-- Exercise requirements --
Filter these entries down to the lines that hold the word "from", and show each of them.

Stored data

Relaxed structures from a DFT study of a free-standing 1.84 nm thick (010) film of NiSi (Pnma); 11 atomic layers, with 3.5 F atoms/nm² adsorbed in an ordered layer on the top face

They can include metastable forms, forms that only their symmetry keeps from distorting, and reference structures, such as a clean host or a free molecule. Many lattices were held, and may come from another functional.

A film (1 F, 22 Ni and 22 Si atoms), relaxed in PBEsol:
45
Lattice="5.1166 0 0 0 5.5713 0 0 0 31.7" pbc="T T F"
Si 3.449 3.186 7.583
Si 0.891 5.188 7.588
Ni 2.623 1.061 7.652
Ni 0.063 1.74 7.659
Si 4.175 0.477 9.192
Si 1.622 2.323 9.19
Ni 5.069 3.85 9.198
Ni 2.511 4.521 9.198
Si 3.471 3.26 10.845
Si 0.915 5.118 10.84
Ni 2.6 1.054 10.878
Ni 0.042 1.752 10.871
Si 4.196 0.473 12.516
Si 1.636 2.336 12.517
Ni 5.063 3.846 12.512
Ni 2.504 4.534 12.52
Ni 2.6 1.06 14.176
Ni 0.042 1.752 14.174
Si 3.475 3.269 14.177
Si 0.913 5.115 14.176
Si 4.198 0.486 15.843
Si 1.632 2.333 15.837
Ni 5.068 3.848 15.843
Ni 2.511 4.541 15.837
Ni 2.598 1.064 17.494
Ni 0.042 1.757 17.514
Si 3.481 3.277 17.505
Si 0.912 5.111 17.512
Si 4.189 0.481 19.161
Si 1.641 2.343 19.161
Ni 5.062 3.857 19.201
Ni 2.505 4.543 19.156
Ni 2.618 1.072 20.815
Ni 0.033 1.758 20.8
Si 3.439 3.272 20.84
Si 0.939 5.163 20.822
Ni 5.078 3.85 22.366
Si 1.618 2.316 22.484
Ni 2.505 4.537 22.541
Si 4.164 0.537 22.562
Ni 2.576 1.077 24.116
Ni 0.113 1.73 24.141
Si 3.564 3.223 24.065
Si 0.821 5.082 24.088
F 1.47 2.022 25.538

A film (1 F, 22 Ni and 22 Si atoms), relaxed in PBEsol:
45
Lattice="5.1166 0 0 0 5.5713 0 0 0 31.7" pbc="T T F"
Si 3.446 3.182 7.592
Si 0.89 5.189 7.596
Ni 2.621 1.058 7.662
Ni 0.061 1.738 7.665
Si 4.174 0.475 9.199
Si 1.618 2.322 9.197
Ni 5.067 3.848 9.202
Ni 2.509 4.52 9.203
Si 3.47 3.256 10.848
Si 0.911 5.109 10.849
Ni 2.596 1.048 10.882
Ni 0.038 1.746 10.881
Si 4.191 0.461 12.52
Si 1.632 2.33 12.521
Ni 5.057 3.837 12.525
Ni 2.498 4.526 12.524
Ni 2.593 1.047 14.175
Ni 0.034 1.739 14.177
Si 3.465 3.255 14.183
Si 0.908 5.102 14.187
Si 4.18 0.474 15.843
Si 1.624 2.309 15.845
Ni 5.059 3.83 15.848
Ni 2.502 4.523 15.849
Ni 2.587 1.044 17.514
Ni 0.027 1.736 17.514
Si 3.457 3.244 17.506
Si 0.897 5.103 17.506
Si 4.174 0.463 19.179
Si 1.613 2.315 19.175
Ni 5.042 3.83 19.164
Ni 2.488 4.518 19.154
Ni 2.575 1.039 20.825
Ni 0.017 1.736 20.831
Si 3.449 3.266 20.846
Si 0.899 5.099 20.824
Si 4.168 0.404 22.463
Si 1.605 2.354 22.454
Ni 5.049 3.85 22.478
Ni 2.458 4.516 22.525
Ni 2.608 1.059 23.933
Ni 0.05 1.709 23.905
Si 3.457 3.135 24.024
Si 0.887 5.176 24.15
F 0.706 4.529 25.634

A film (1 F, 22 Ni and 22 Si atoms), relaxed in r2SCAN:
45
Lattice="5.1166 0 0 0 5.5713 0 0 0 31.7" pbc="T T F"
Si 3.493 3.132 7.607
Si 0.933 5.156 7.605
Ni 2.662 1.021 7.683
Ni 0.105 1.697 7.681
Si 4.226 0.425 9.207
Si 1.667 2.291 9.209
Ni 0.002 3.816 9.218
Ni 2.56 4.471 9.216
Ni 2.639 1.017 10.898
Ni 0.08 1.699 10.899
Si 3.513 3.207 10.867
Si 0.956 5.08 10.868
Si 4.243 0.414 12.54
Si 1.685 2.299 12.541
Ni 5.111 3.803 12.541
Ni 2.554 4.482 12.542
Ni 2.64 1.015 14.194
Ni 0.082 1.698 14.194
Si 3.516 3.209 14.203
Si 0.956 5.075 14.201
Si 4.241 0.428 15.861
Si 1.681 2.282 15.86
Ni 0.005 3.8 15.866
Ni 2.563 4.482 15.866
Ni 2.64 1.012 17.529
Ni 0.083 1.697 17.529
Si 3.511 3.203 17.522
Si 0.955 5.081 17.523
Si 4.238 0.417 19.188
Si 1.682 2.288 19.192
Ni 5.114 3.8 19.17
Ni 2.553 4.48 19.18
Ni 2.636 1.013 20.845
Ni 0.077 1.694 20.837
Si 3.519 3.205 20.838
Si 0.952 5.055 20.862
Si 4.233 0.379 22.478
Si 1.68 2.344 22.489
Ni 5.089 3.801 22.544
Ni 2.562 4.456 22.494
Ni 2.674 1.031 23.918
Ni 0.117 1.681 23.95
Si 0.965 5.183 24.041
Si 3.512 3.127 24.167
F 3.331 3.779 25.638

-- Finished task --
Relaxed structures from a DFT study of a free-standing 1.84 nm thick (010) film of NiSi (Pnma); 11 atomic layers, with 3.5 F atoms/nm² adsorbed in an ordered layer on the top face
They can include metastable forms, forms that only their symmetry keeps from distorting, and reference structures, such as a clean host or a free molecule. Many lattices were held, and may come from another functional.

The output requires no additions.